#### Task:
When you reach the line that contains "[ML-r²SCAN] amorphous Zr64Fe36" in the data below, start reproducing lines exactly, and stop after the line that contains "[ML-r2SCAN+rVV10] a-Al-La-B-O (cation".

────

Output of a DFT surrogate for materials that may not exist (not calculations)

[ML-r2SCAN+rVV10] amorphous Hf61Si34Au5 oxide (remark: a learned potential made the glass): volumetric mass density = 6.9 g/cm3
[ML-r2SCAN+rVV10] amorphous Sn87In13 oxide (remark: a learned potential made the glass): volumetric mass density = 6.6 g/cm3
[ML-r2SCAN+rVV10] amorphous magnesium aluminum oxide (Mg₀.₆₆Al₀.₃₄O₁.₁₇) (remark: a learned potential made the glass): volumetric mass density = 3.0 g/cm3
[ML-r²SCAN] amorphous Zr-Pd-Ca-Ti alloy (35 at.% Pd, 19 at.% Ca and 6 at.% Ti, balance Zr) (remark: a learned potential made the glass): volumetric mass density = 6.4 g/cm3
[ML-r2SCAN+rVV10] a-Se-Al-Te (32 at.% Al and 17 at.% Te, balance Se) (remark: a learned potential made the glass): volumetric mass density = 4.2 g/cm3
[ML-r2SCAN+rVV10] amorphous hafnium silicon aluminum oxide (Hf₀.₆₇Si₀.₂₂Al₀.₁₁O₁.₉₄₅) (remark: a learned potential made the glass): volumetric mass density = 7.3 g/cm3
[ML-r2SCAN+rVV10] a-Zn-S-Se (43 at.% S and 14 at.% Se, balance Zn) (remark: a learned potential made the glass): volumetric mass density = 4.0 g/cm3
[ML-r2SCAN+rVV10] a-N-Se-Sb (39 at.% Se and 22 at.% Sb, balance N) (remark: a learned potential made the glass): volumetric mass density = 4.7 g/cm3
[ML-r²SCAN] amorphous Zr64Fe36 (remark: a learned potential made the glass): volumetric mass density = 6.9 g/cm3
[ML-r2SCAN+rVV10] a-Al-La-B-O (cation ratio Al:La:B = 65:28:7) (remark: a learned potential made the glass): volumetric mass density = 4.2 g/cm3
[ML-r2SCAN+rVV10] amorphous tin zinc germanium oxide (Sn₀.₅₉Zn₀.₃₃Ge₀.₀₈O₁.₆₇) (remark: a learned potential made the glass): volumetric mass density = 6.2 g/cm3
[ML-r2SCAN+rVV10] amorphous Hf39Zr31Ba16Si14 oxide (remark: a learned potential made the glass): volumetric mass density = 6.4 g/cm3
[ML-r2SCAN+rVV10] amorphous tellurium bismuth oxide (Te₀.₇₇Bi₀.₂₃O₁.₈₈₅) (remark: a learned potential made the glass): volumetric mass density = 6.3 g/cm3
[ML-r2SCAN+rVV10] a-SiZrON (21.7 at.% Si, 17.7 at.% Zr, 24.2 at.% O and 36.4 at.% N) (remark: a learned potential made the glass): volumetric mass density = 4.2 g/cm3
[ML-r2SCAN+rVV10] amorphous Zr37Nb32Hf31 oxide (remark: a learned potential made the glass): volumetric mass density = 6.3 g/cm3
[ML-r²SCAN] a-Si-Ni-B (40 at.% Ni and 19 at.% B, balance Si) (remark: a learned potential made the glass): volumetric mass density = 5.5 g/cm3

────

#### Response:
[ML-r²SCAN] amorphous Zr64Fe36 (remark: a learned potential made the glass): volumetric mass density = 6.9 g/cm3
[ML-r2SCAN+rVV10] a-Al-La-B-O (cation ratio Al:La:B = 65:28:7) (remark: a learned potential made the glass): volumetric mass density = 4.2 g/cm3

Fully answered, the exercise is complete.